» **Task goal**
Every line holding the string "possibly" should be copied from the listing.
── Exercise data ──
Predictions of a model fitted to DFT (not simulated directly).

| Crystal | Space group | Theory | Young's modulus E [GPa] |
|---|---|---|---|
| Ga₅Ti₃₆N₅ | P3m1 | ML-r2SCAN | 169 |
| Be₈GeC₅ | P4̄m2 | ML-r2SCAN | 426 |
| Sr₂Ca₂Pd₃Ru | I2₁2₁2₁ | ML-r2SCAN+rVV10 | 59 |
| Mg7Zn16BiAs16 | C2/m | ML-r2SCAN | 79 |
| CaNa₃Ti₂Ta₂O₁₂ | Pn3̄ | ML-r2SCAN | 226 |
| Ag₂Cr₂SbS₆ | C2/m | ML-r2SCAN | 40.7 |
| La₆CuIn₂ | P6̄2m | ML-r2SCAN | 43.0 |
| Y₄HO₂ | P4̄2m | ML-r2SCAN+rVV10 | 102 |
ScHf$_{2}$As$_{3}$ (space group P$\bar{3}$m1, No. 164) was studied in ML-r2SCAN, where its ρ equals 8.7 g/cm^3. CsNa2ScIn4Br13 (space group P-3, trigonal) was studied in ML-r2SCAN+rVV10, where its c-axis electron effective mass equals 4 m_e.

crystal  symmetry  system  theory  remark  result
PbO(100) [Pbcm] on top of ScAlN2(100) [Pmc21] [wurtzite (11-20)]  -  -  ML-r²SCAN+rVV10  this method failed a lab check  work of separation 0.65 J/m²
ZnPdF6(01-12) surface  R-3  from the bulk band edges  ML-r²SCAN  -  ionization energy 9.88 eV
- amorphous Mg0.7Al0.3O1.15/4H-SiC interface: ML-r2SCAN with hybrid band edges (remark: a learned potential made the glass; this method failed a lab check) conduction band discontinuity (barrier for electrons) 0.3 eV
- amorphous Mg0.1Ca0.9O/molybdenum disulfide monolayer interface: ML-r2SCAN with hybrid band edges (remark: a learned potential made the glass; this method failed a lab check) conduction band discontinuity (barrier for electrons) 3.1 eV
- amorphous Ba0.7Ho0.3O1.15/4H-SiC interface: ML-r2SCAN with hybrid band edges (remark: a learned potential made the glass; this method failed a lab check; 4f levels left out) conduction band discontinuity (barrier for electrons) -0.4 eV
- amorphous Hf0.9P0.1O2.05/tungsten diselenide monolayer interface: ML-r2SCAN with hybrid band edges (remark: a learned potential made the glass; this method failed a lab check) conduction band discontinuity (barrier for electrons) 1.5 eV
- amorphous La0.6Al0.4O1.5 on Ge: ML-r2SCAN with hybrid band edges (remark: a learned potential made the glass; this method failed a lab check) conduction band discontinuity (barrier for electrons) 3.0 eV
- amorphous SiZrO4/4H-SiC interface: ML-r2SCAN with hybrid band edges (remark: a learned potential made the glass; this method failed a lab check) conduction band discontinuity (barrier for electrons) 1.4 eV
- amorphous Ti0.9Sr0.1O1.63N0.18/4H-SiC interface: ML-r2SCAN with hybrid band edges (remark: a learned potential made the glass; this method failed a lab check) conduction band discontinuity (barrier for electrons) -0.6 eV
- amorphous yttrium zirconate/tungsten diselenide monolayer interface: ML-r2SCAN with hybrid band edges (remark: a learned potential made the glass; this method failed a lab check) conduction band discontinuity (barrier for electrons) 2.1 eV
- amorphous Sc0.6Si0.4O1.46N0.16 on 4H-SiC: ML-r2SCAN with hybrid band edges (remark: a learned potential made the glass; this method failed a lab check) conduction band discontinuity (barrier for electrons) 1.4 eV
- amorphous Al0.7Sr0.3O1.35/3C-SiC interface: ML-r2SCAN with hybrid band edges (remark: a learned potential made the glass; this method failed a lab check) conduction band discontinuity (barrier for electrons) 2.9 eV
- amorphous La0.9Mg0.1O1.05N0.26/gallium nitride interface: ML-r2SCAN with hybrid band edges (remark: a learned potential made the glass; this method failed a lab check) conduction band discontinuity (barrier for electrons) 0.8 eV
- amorphous Hf0.4Ti0.6O2/SiGe interface: ML-r2SCAN with hybrid band edges (remark: a learned potential made the glass; this method failed a lab check) conduction band discontinuity (barrier for electrons) 0.8 eV
- amorphous Al0.8Ca0.2O1.4/4H-SiC interface: ML-r2SCAN with hybrid band edges (remark: a learned potential made the glass; this method failed a lab check) conduction band discontinuity (barrier for electrons) 0.9 eV
- amorphous Ti0.5Ta0.5O1.93N0.21/4H-SiC interface: ML-r2SCAN with hybrid band edges (remark: a learned potential made the glass; this method failed a lab check) conduction band discontinuity (barrier for electrons) -0.3 eV
- amorphous HoN0.39O0.91/molybdenum ditelluride monolayer interface: ML-r2SCAN with hybrid band edges (remark: a learned potential made the glass; this method failed a lab check; 4f levels left out) conduction band discontinuity (barrier for electrons) 2.2 eV
- amorphous Tb0.7Al0.3O0.91N0.39 on 4H-SiC: ML-r2SCAN with hybrid band edges (remark: a learned potential made the glass; this method failed a lab check; 4f levels left out) conduction band discontinuity (barrier for electrons) 0.0 eV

{"formula": "Ba(OH)2·H2O", "sg": "No. 26", "xc": "ML-r2SCAN and r2SCAN+rVV10", "static k value": 8.4}
{"formula": "CsInMo2O8", "sg": "No. 164", "xc": "ML-PBE0", "static k value": 6.40}
{"formula": "Ba2ZnN2", "sg": "No. 139", "xc": "ML-r2SCAN and HSE06", "static k value": 29.3}
{"formula": "Fr2SiCl6", "sg": "Fm-3m", "xc": "ML-r2SCAN and r2SCAN+rVV10", "static k value": 4.81}
{"formula": "La2CaRuO6", "sg": "No. 148", "xc": "ML-r2SCAN and HSE06", "static k value": 26.0}
{"formula": "LiTm4BTe8", "sg": "No. 2", "xc": "ML-HSE06+D3", "static k value": 15.3}
{"formula": "Ca4AsF5", "sg": "C2/m", "xc": "ML-r2SCANh", "static k value": 10.9}
{"formula": "Al4Cr6Cu3AuS17", "sg": "No. 2", "xc": "ML-r2SCAN and HSE06", "static k value": 12.1}
{"formula": "NdSmGaScO6", "sg": "No. 2", "xc": "ML-HSE", "static k value": 22.1}
{"formula": "MgBe25Te26", "sg": "No. 143", "xc": "ML-r2SCANh", "static k value": 8.0}
{"formula": "ZnAsSe", "sg": "No. 198", "xc": "ML-r²SCAN", "static k value": 17.3}
{"formula": "Sr2ZrSiO6", "sg": "P21", "xc": "ML-r²SCAN", "static k value": 21.0}
{"formula": "pyrochlore gadolinium hafnate", "xc": "ML-GGA-PBEsol", "static k value": 37.7}
{"formula": "AgLuF4", "sg": "No. 141", "xc": "ML-r²SCAN", "static k value": 9.2}
{"formula": "SrAl2O(BO3)2", "sg": "No. 155", "xc": "ML-HSE", "static k value": 5.47}
{"formula": "K4CaPuMgBiO12", "sg": "No. 15", "xc": "ML-r2SCAN and r2SCAN+rVV10", "static k value": 12.3}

# Approximate values from a learned model for possibly hypothetical materials

formula; symmetry; case; method; remark; result
Sr12Al8Mo3WO36; Ia-3; evaluated at temperature T = 300 K; ML-r2SCAN; -; phonon thermal conductivity of the isotopically pure crystal 3.6 W m-1 K-1
interface between Rh(001) and Ni2Si(210); -; -; ML-r2SCAN+rVV10; this method failed a lab check; work of separation 4.71 J m-2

Learned estimates of DFT results for possibly hypothetical materials

Calculations on LiYO₂ in I4₁/amd with ML-DFT (r2SCAN) yield an electronic part of the relative permittivity at the r²SCAN level of 3.5.

With ML-r2SCAN+rVV10 with HSE06 band edges, we obtain for CaS(100) covered by Li₂Se(111) a valence band offset ΔEv (positive if lower in CaS) of 0.3 eV.

With ML-DFT (r2SCAN), we obtain for Gd₂Tl₇Ni₃Pt₃ in P6/mmm an intraband plasma energy at the r2SCAN level of 3.3 eV.

With ML-DFT (r2SCAN), we obtain for ZnHfSe₃ in P3̄1m an E_f of -1.2 eV per atom.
Approximate values from a learned model for possibly hypothetical materials (not first-principles results):

Formula	Symmetry	Case	Method	Remark	Result
Bi8Pd3Co	P2/m	-	ML-r2SCAN+rVV10	-	formation energy -0.13 eV per atom
cubic ZnS(110) covered by orthorhombic InGaN2(010) [wurtzite (10-10)]	-	-	ML-r2SCAN+rVV10	this method failed a lab check	work of separation 1.12 J/m²
In0.1875Ga0.8125As0.375P0.625/InP interface on a (110) GaP substrate	-	-	ML-HSE06 with spin–orbit coupling	this method failed a lab check	hole barrier from the first layer into the second -0.06 eV
amorphous Ga0.19As0.39Se0.42	-	-	ML-HSE06	a learned potential made the glass	predicted gap without tail states 1.98 eV
HgFe3Te3O12F2	P-1	-	ML-GW (G0W0 from r2SCAN)	-	predicted band gap 1.69 eV
Pb4Ir2Zn8TiSr	P21/m	(001) face	ML-r2SCAN	-	work function 3.41 eV
Al0.25Ga0.75P0.1875Sb0.8125/GaAsSb (Sb content 93.75%) interface on a (110) In0.5Al0.5As substrate	-	-	ML-HSE06 with spin–orbit coupling	this method failed a lab check	electron barrier from the first layer into the second -0.10 eV
Sc3Co2In3	Immm	-	ML-r2SCAN	-	plasma frequency 2.94 eV
Rb2AsTe3	P21/c	(11-1) face	ML-r2SCAN	-	adsorption energy of H by r2SCAN 0.58 eV
Ga(010)–ML α-In2Se3 (tetrahedral In down) interface	-	-	ML-r2SCAN+rVV10 with HSE06 band edges	this method failed a lab check	electron barrier 0.32 eV
MnFe2Sb2V6O24	P212121	-	ML-HSE06	-	electronic permittivity 3.80
Fe5Ga4Ti3Zr2Si6	P2/m	-	ML-r2SCAN	-	shear modulus 99 GPa
Ta4Rh5Sb5	I-4	at 300 K	ML-r2SCAN	-	isotopically pure lattice thermal conductivity 11.8 W/(m K)
Rh2Zn3Al2Ba2	P-4m2	(103) face	ML-RPBE	-	adsorption energy of Cl by RPBE -2.06 eV
In0.4375Ga0.5625As/Al0.375Ga0.625As0.8125P0.1875 on InAs0.125P0.875(001)	-	-	ML-HSE06 with spin–orbit coupling	this method failed a lab check	electron barrier from the first layer into the second 0.61 eV
PtFr4O4	I4/m	-	ML-r2SCAN+rVV10	-	plasma frequency 0.83 eV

{"compound": "Mn2RhTi", "space_group": "P4/mmm", "method": "ML-r2SCAN meta-GGA", "least unscreened plasma energy over polarisations [eV]": 3.05}
{"compound": "TlCaLa2Co", "space_group": "P4/mmm", "method": "ML-r2SCAN meta-GGA", "least unscreened plasma energy over polarisations [eV]": 2.82}
{"compound": "FePt12Cu3", "space_group": "P4/mmm", "method": "ML-r2SCAN meta-GGA", "least unscreened plasma energy over polarisations [eV]": 4.90}
{"compound": "TaPt3Zn2", "space_group": "P4/mmm", "method": "ML-r2SCAN meta-GGA", "least unscreened plasma energy over polarisations [eV]": 5.73}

Output of a DFT surrogate:

Cu₂InAlSe₄ [I4̄] / ML-r²SCAN / static dielectric constant 10.9
Cu2MoO5 [Ibam] / ML-r²SCAN / static dielectric constant 8.5
LiAgHgI₄ [I4/m] / ML-r2SCAN+rVV10 / static dielectric constant 8.8
Ac₂Hf₂O₇ [Fd3̄m] / ML-PBEsol+U / static dielectric constant 27.6
RbCu₂VSe₂S₂ [Ama2] / ML-r2SCAN+rVV10 / static dielectric constant 8.7
Sc4Cr4Se9S3 [Cm] / ML-r2SCAN+rVV10 / static dielectric constant 18.1
Ga₂Te₅ [C2] / ML-r2SCANh / static dielectric constant 24.1
Ba2Ti6O11N2 [C2/m] / ML-r²SCAN / static dielectric constant 44.0
Ag2W2O7 [P-1] / ML-r²SCAN / static dielectric constant 14.0
cubic ZrV₂O₇ [Pa3̄] / ML-r2SCAN+U / static dielectric constant 17.1
ScMoO₃ [P6₄22] / ML-r2SCAN+U, with HSE06's ε∞ / static dielectric constant 14.4
K₂CuTiO₄ [P1̄] / ML-r2SCAN, with HSE06's ε∞ / static dielectric constant 8.8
ML estimates for real and hypothetical materials (not simulated directly).

ML-r²SCAN+rVV10 run on cadmium(0001) coating on aluminum nitride (10−10) (wurtzite type) (remark: this method failed a lab check) finished: W_sep = 1.19 J/m²
ML-r²SCAN+rVV10 run on copper(001) coating on Ru-terminated ruthenium monosilicide (111) (caesium chloride type) (remark: this method failed a lab check) finished: W_sep = 3.16 J/m²
ML-r²SCAN+rVV10 run on Tl(0001) on SnO2(100) (rutile structure) (remark: this method failed a lab check) finished: W_sep = 0.78 J/m²
ML-r²SCAN+rVV10 run on lead(111) coating on divanadium carbide (111) (ζ-Fe2N type) (remark: this method failed a lab check) finished: W_sep = 2.02 J/m²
The reference value for the ML-estimated band gap E_g of CeSn2Te6 is 0.28 electronvolts.
The room-temperature ML-estimated formation enthalpy of Al2Lu2MnO9Si comes to -3.46 eV atom⁻¹.
The ML-estimated refractive index of Tl2Ca2Mo3O12 is of order 1.96.
We study WRh2, whose ML-estimated modulus of rigidity is 150 gigapascals.
Reminder to self: ML-estimated Debye temperature θ_D of Na0.23Ca0.77Cu3Ru4O12 = 499 K.
Na3Ta2CuSe12 (room temperature) — ML-estimated characteristic Debye temperature: 148 K
SrAsSe3 | ML-estimated longitudinal velocity | 3500 m/s
The ML-estimated fundamental gap of KAg3ZrS4 (room temperature) is 2.45 eV.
───
» **Solution**
# Approximate values from a learned model for possibly hypothetical materials
Learned estimates of DFT results for possibly hypothetical materials
Approximate values from a learned model for possibly hypothetical materials (not first-principles results):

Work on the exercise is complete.